Please show every line in the entries below that includes the word "patch".

--

fluorinated monoclinic HfO2(-111), with 18.3 F per nm², Cl atom (bonded to Si, and to Hf of the surface) of intact adsorbed SiMe3Cl, coverage 0.76 per nm²
functional: r²SCAN ΔSCF on r²SCAN+rVV10 geometries
remark: not checked against measurements; the surface is metastable, as it has a lower form; a bond of the surface opens
core-level Cl 2p3/2 binding-energy shift (relative to Cl bonded to Si in gaseous SiMe3Cl): 1.48 eV
initial-state part of the Cl 2p3/2 shift (relative to Cl bonded to Si in gaseous SiMe3Cl): 2.89 eV
final-state (screening) part of the Cl 2p3/2 shift (relative to Cl bonded to Si in gaseous SiMe3Cl): -1.41 eV

dried amorphous SiO2, with strained, exposed Si and 1.4 free OH per nm², Cl atom (bonded to B; one of 3 alike) of intact adsorbed BCl3, coverage 0.69 per nm²
functional: r²SCAN ΔSCF on r²SCAN+rVV10 geometries
remark: not checked against measurements; one small patch, and a learned potential made the glass; the surface is metastable, as it has a lower form; at best metastable, as a reacted form is lower
core-level Cl 2p3/2 binding-energy shift (relative to Cl bonded to B in gaseous BCl3): -2.11 eV
initial-state part of the Cl 2p3/2 shift (relative to Cl bonded to B in gaseous BCl3): -1.16 eV
final-state (screening) part of the Cl 2p3/2 shift (relative to Cl bonded to B in gaseous BCl3): -0.95 eV

a-Al2O3 (7.2 F/nm²), Cl atom (bonded to Si, and to Al of the surface) of intact adsorbed SiMe3Cl, areal coverage of 0.90 per square nanometer
functional: PBEsol ΔSCF on r²SCAN+rVV10 geometries
remark: not checked against measurements; one small patch, and a learned potential made the glass; the surface is metastable, as it has a lower form
core-level Cl 2p3/2 binding-energy shift (relative to Cl bonded to Si in gaseous SiMe3Cl): 1.10 eV

bare Ru(0001), Cl atom (bonded to 3 Ru of the surface) of reacted AlCl3 (split into AlCl2 (on Ru) and Cl (on Ru)), coverage 0.99 per nm²
functional: PBEsol ΔSCF on r²SCAN+rVV10 geometries
remark: not checked against measurements; other products may be lower
core-level Cl 2p3/2 binding-energy shift (relative to Cl bonded to Al in gaseous AlCl3, after adding the adsorbate-free surface's work function): -2.34 eV

clean (111) surface of iridium, Cl atom (bonded to Al, and to Ir of the surface) of intact adsorbed AlMe2Cl, areal coverage of 0.98 per square nanometer
functional: RPBE ΔSCF on r²SCAN+rVV10 geometries
remark: not checked against measurements; partly dissociated, with a bond stretched by over 18%
core-level Cl 2p3/2 binding-energy shift (relative to Cl bonded to Al in gaseous AlMe2Cl, after adding the adsorbate-free surface's work function): -1.41 eV

Mo(110) surface with a 1/2 ML (2×1) oxygen overlayer in threefold sites, Cl atom (bonded to 3 Mo of the surface) of the adsorbed product of the step HfCl4 → HfCl3* + Cl*, areal coverage of 0.89 per square nanometer
functional: PBEsol ΔSCF on r²SCAN+rVV10 geometries
remark: not checked against measurements; the product may have lower forms
core-level Cl 2p3/2 binding-energy shift (relative to Cl bonded to Hf in gaseous HfCl4, after adding the adsorbate-free surface's work function): -1.92 eV

clean Si(100)-p(2×2) with buckled dimers, Cl atom (bonded to Si, and to Si of the surface) of intact adsorbed SiMe3Cl, areal coverage of 0.85 per square nanometer
functional: r²SCAN ΔSCF on r²SCAN+rVV10 geometries
remark: not checked against measurements; at best metastable, as a reacted form is lower
core-level Cl 2p3/2 binding-energy shift (relative to Cl bonded to Si in gaseous SiMe3Cl): 0.18 eV
initial-state part of the Cl 2p3/2 shift (relative to Cl bonded to Si in gaseous SiMe3Cl): 2.44 eV
final-state (screening) part of the Cl 2p3/2 shift (relative to Cl bonded to Si in gaseous SiMe3Cl): -2.26 eV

| crystal | theory | remark | adsorption Gibbs free energy ΔG_ads(T, p) at T = 200 °C and p = 10 Pa, harmonic approximation [eV] | adsorption Gibbs free energy ΔG_ads(T, p) at T = 300 °C and p = 10 Pa, harmonic approximation [eV] | adsorption Gibbs free energy ΔG_ads(T, p) at T = 400 °C and p = 10 Pa, harmonic approximation [eV] |
|---|---|---|---|---|---|
| SiF2 adsorbed on W(110) | r²SCAN+rVV10//rev-vdW-DF2 | the same calculation in rev-vdW-DF2 missed its lab check on binding energies | -1.77 | -1.51 | -1.26 |
| MoOBr2* on Si-terminated Mo3Si(110) | RPBE//rev-vdW-DF2 | the same calculation in rev-vdW-DF2 missed its lab check on binding energies | -0.86 | -0.55 | -0.25 |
Calculated properties

| formula | system | theory | remark | mean size of the quadrupole coupling C_Q of ¹¹⁵In (over all) [MHz] | mean size of the quadrupole coupling C_Q of ¹¹⁵In (over the 14 bonded to 5 O) [MHz] | mean size of the quadrupole coupling C_Q of ¹¹⁵In (over the 9 bonded to 6 O) [MHz] |
|---|---|---|---|---|---|---|
| amorphous InGaZnO4 generated with a cooling rate of 270 K/ps | 24 In atoms, defect-free, quenched sample 5 | r2SCAN with semicore states | such values missed their lab check, which had only other elements; a learned potential made the glass | 237 | 261 | 191 |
Calculated properties

Crystal; Symmetry; System; Functional; Remark; Result
Ca3LaSe4; Cmmm; -2.25% uniaxial strain along [010]; r2SCAN meta-GGA; -; calculated band gap 0.00 eV
Sr2SnF8; C2/m; -; PET-MAD-S 1.6+D3(BJ) (machine-learned potential); without LO-TO splitting; highest Γ-point phonon frequency 619 cm⁻¹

--

Task response:
remark: not checked against measurements; one small patch, and a learned potential made the glass; the surface is metastable, as it has a lower form; at best metastable, as a reacted form is lower
remark: not checked against measurements; one small patch, and a learned potential made the glass; the surface is metastable, as it has a lower form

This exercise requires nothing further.